WHAT THE TASK REQUIRES: Character for character, reproduce every entry below.
=====
In LAK, on a 5×5×3 mesh, the highest filled level is at 3.5958 eV. The settings and the last cycles are below, and then, as a sample of VASP's projections, those of the highest filled band at the first k-point. The atoms are 16 O, 8 Po, in that order.

```
ENCUT = 500
ISMEAR = 0
SIGMA = 0.03
METAGGA = LAK
LORBIT = 1
RWIGS = 0.85 1.4

       N       E                     dE             d eps       ncg     rms          rms(c)
DAV:   7     0.333570719858E+03   -0.10616E-03   -0.10357E-04  4960   0.881E-02    0.113E-02
DAV:   8     0.333570707736E+03   -0.12122E-04   -0.26113E-05  3744   0.652E-02
   1 F= 0.33357071E+03 E0= 0.33357071E+03  d E =-.369177E-59

band   120 # energy    3.52653373 # occ.  2.00000000
ion      s     py     pz     px    dxy    dyz    dz2    dxz  x2-y2  fy3x2   fxyz   fyz2    fz3   fxz2   fzx2    fx3    tot
    1  0.000  0.027  0.002  0.000  0.000  0.000  0.000  0.000  0.000  0.000  0.000  0.000  0.000  0.000  0.000  0.000  0.029
    2  0.000  0.027  0.002  0.000  0.000  0.000  0.000  0.000  0.000  0.000  0.000  0.000  0.000  0.000  0.000  0.000  0.029
    3  0.000  0.027  0.002  0.000  0.000  0.000  0.000  0.000  0.000  0.000  0.000  0.000  0.000  0.000  0.000  0.000  0.029
    4  0.000  0.027  0.002  0.000  0.000  0.000  0.000  0.000  0.000  0.000  0.000  0.000  0.000  0.000  0.000  0.000  0.029
    5  0.000  0.027  0.002  0.000  0.000  0.000  0.000  0.000  0.000  0.000  0.000  0.000  0.000  0.000  0.000  0.000  0.029
    6  0.000  0.027  0.002  0.000  0.000  0.000  0.000  0.000  0.000  0.000  0.000  0.000  0.000  0.000  0.000  0.000  0.029
    7  0.000  0.027  0.002  0.000  0.000  0.000  0.000  0.000  0.000  0.000  0.000  0.000  0.000  0.000  0.000  0.000  0.029
    8  0.000  0.027  0.002  0.000  0.000  0.000  0.000  0.000  0.000  0.000  0.000  0.000  0.000  0.000  0.000  0.000  0.029
    9  0.001  0.016  0.020  0.007  0.000  0.000  0.000  0.000  0.000  0.000  0.000  0.000  0.000  0.000  0.000  0.000  0.044
   10  0.001  0.016  0.020  0.007  0.000  0.000  0.000  0.000  0.000  0.000  0.000  0.000  0.000  0.000  0.000  0.000  0.044
   11  0.001  0.015  0.020  0.007  0.000  0.000  0.000  0.000  0.000  0.000  0.000  0.000  0.000  0.000  0.000  0.000  0.043
   12  0.001  0.015  0.020  0.007  0.000  0.000  0.000  0.000  0.000  0.000  0.000  0.000  0.000  0.000  0.000  0.000  0.043
   13  0.001  0.015  0.020  0.007  0.000  0.000  0.000  0.000  0.000  0.000  0.000  0.000  0.000  0.000  0.000  0.000  0.043
   14  0.001  0.015  0.020  0.007  0.000  0.000  0.000  0.000  0.000  0.000  0.000  0.000  0.000  0.000  0.000  0.000  0.043
   15  0.001  0.016  0.020  0.007  0.000  0.000  0.000  0.000  0.000  0.000  0.000  0.000  0.000  0.000  0.000  0.000  0.044
   16  0.001  0.016  0.020  0.007  0.000  0.000  0.000  0.000  0.000  0.000  0.000  0.000  0.000  0.000  0.000  0.000  0.044
   17  0.014  0.009  0.000  0.000  0.000  0.000  0.000  0.000  0.000  0.000  0.000  0.000  0.000  0.000  0.000  0.000  0.024
   18  0.014  0.009  0.000  0.000  0.000  0.000  0.000  0.000  0.000  0.000  0.000  0.000  0.000  0.000  0.000  0.000  0.024
   19  0.014  0.009  0.000  0.000  0.000  0.000  0.000  0.000  0.000  0.000  0.000  0.000  0.000  0.000  0.000  0.000  0.024
   20  0.014  0.009  0.000  0.000  0.000  0.000  0.000  0.000  0.000  0.000  0.000  0.000  0.000  0.000  0.000  0.000  0.024
   21  0.014  0.009  0.000  0.000  0.000  0.000  0.000  0.000  0.000  0.000  0.000  0.000  0.000  0.000  0.000  0.000  0.024
   22  0.014  0.009  0.000  0.000  0.000  0.000  0.000  0.000  0.000  0.000  0.000  0.000  0.000  0.000  0.000  0.000  0.024
   23  0.014  0.009  0.000  0.000  0.000  0.000  0.000  0.000  0.000  0.000  0.000  0.000  0.000  0.000  0.000  0.000  0.024
   24  0.014  0.009  0.000  0.000  0.000  0.000  0.000  0.000  0.000  0.000  0.000  0.000  0.000  0.000  0.000  0.000  0.024
tot    0.116  0.410  0.177  0.057  0.001  0.000  0.002  0.002  0.000  0.001  0.000  0.001  0.000  0.000  0.000  0.004  0.773
```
=====
RESPONSE AREA:
In LAK, on a 5×5×3 mesh, the highest filled level is at 3.5958 eV. The settings and the last cycles are below, and then, as a sample of VASP's projections, those of the highest filled band at the first k-point. The atoms are 16 O, 8 Po, in that order.

```
ENCUT = 500
ISMEAR = 0
SIGMA = 0.03
METAGGA = LAK
LORBIT = 1
RWIGS = 0.85 1.4

       N       E                     dE             d eps       ncg     rms          rms(c)
DAV:   7     0.333570719858E+03   -0.10616E-03   -0.10357E-04  4960   0.881E-02    0.113E-02
DAV:   8     0.333570707736E+03   -0.12122E-04   -0.26113E-05  3744   0.652E-02
   1 F= 0.33357071E+03 E0= 0.33357071E+03  d E =-.369177E-59

band   120 # energy    3.52653373 # occ.  2.00000000
ion      s     py     pz     px    dxy    dyz    dz2    dxz  x2-y2  fy3x2   fxyz   fyz2    fz3   fxz2   fzx2    fx3    tot
    1  0.000  0.027  0.002  0.000  0.000  0.000  0.000  0.000  0.000  0.000  0.000  0.000  0.000  0.000  0.000  0.000  0.029
    2  0.000  0.027  0.002  0.000  0.000  0.000  0.000  0.000  0.000  0.000  0.000  0.000  0.000  0.000  0.000  0.000  0.029
    3  0.000  0.027  0.002  0.000  0.000  0.000  0.000  0.000  0.000  0.000  0.000  0.000  0.000  0.000  0.000  0.000  0.029
    4  0.000  0.027  0.002  0.000  0.000  0.000  0.000  0.000  0.000  0.000  0.000  0.000  0.000  0.000  0.000  0.000  0.029
    5  0.000  0.027  0.002  0.000  0.000  0.000  0.000  0.000  0.000  0.000  0.000  0.000  0.000  0.000  0.000  0.000  0.029
    6  0.000  0.027  0.002  0.000  0.000  0.000  0.000  0.000  0.000  0.000  0.000  0.000  0.000  0.000  0.000  0.000  0.029
    7  0.000  0.027  0.002  0.000  0.000  0.000  0.000  0.000  0.000  0.000  0.000  0.000  0.000  0.000  0.000  0.000  0.029
    8  0.000  0.027  0.002  0.000  0.000  0.000  0.000  0.000  0.000  0.000  0.000  0.000  0.000  0.000  0.000  0.000  0.029
    9  0.001  0.016  0.020  0.007  0.000  0.000  0.000  0.000  0.000  0.000  0.000  0.000  0.000  0.000  0.000  0.000  0.044
   10  0.001  0.016  0.020  0.007  0.000  0.000  0.000  0.000  0.000  0.000  0.000  0.000  0.000  0.000  0.000  0.000  0.044
   11  0.001  0.015  0.020  0.007  0.000  0.000  0.000  0.000  0.000  0.000  0.000  0.000  0.000  0.000  0.000  0.000  0.043
   12  0.001  0.015  0.020  0.007  0.000  0.000  0.000  0.000  0.000  0.000  0.000  0.000  0.000  0.000  0.000  0.000  0.043
   13  0.001  0.015  0.020  0.007  0.000  0.000  0.000  0.000  0.000  0.000  0.000  0.000  0.000  0.000  0.000  0.000  0.043
   14  0.001  0.015  0.020  0.007  0.000  0.000  0.000  0.000  0.000  0.000  0.000  0.000  0.000  0.000  0.000  0.000  0.043
   15  0.001  0.016  0.020  0.007  0.000  0.000  0.000  0.000  0.000  0.000  0.000  0.000  0.000  0.000  0.000  0.000  0.044
   16  0.001  0.016  0.020  0.007  0.000  0.000  0.000  0.000  0.000  0.000  0.000  0.000  0.000  0.000  0.000  0.000  0.044
   17  0.014  0.009  0.000  0.000  0.000  0.000  0.000  0.000  0.000  0.000  0.000  0.000  0.000  0.000  0.000  0.000  0.024
   18  0.014  0.009  0.000  0.000  0.000  0.000  0.000  0.000  0.000  0.000  0.000  0.000  0.000  0.000  0.000  0.000  0.024
   19  0.014  0.009  0.000  0.000  0.000  0.000  0.000  0.000  0.000  0.000  0.000  0.000  0.000  0.000  0.000  0.000  0.024
   20  0.014  0.009  0.000  0.000  0.000  0.000  0.000  0.000  0.000  0.000  0.000  0.000  0.000  0.000  0.000  0.000  0.024
   21  0.014  0.009  0.000  0.000  0.000  0.000  0.000  0.000  0.000  0.000  0.000  0.000  0.000  0.000  0.000  0.000  0.024
   22  0.014  0.009  0.000  0.000  0.000  0.000  0.000  0.000  0.000  0.000  0.000  0.000  0.000  0.000  0.000  0.000  0.024
   23  0.014  0.009  0.000  0.000  0.000  0.000  0.000  0.000  0.000  0.000  0.000  0.000  0.000  0.000  0.000  0.000  0.024
   24  0.014  0.009  0.000  0.000  0.000  0.000  0.000  0.000  0.000  0.000  0.000  0.000  0.000  0.000  0.000  0.000  0.024
tot    0.116  0.410  0.177  0.057  0.001  0.000  0.002  0.002  0.000  0.001  0.000  0.001  0.000  0.000  0.000  0.004  0.773
```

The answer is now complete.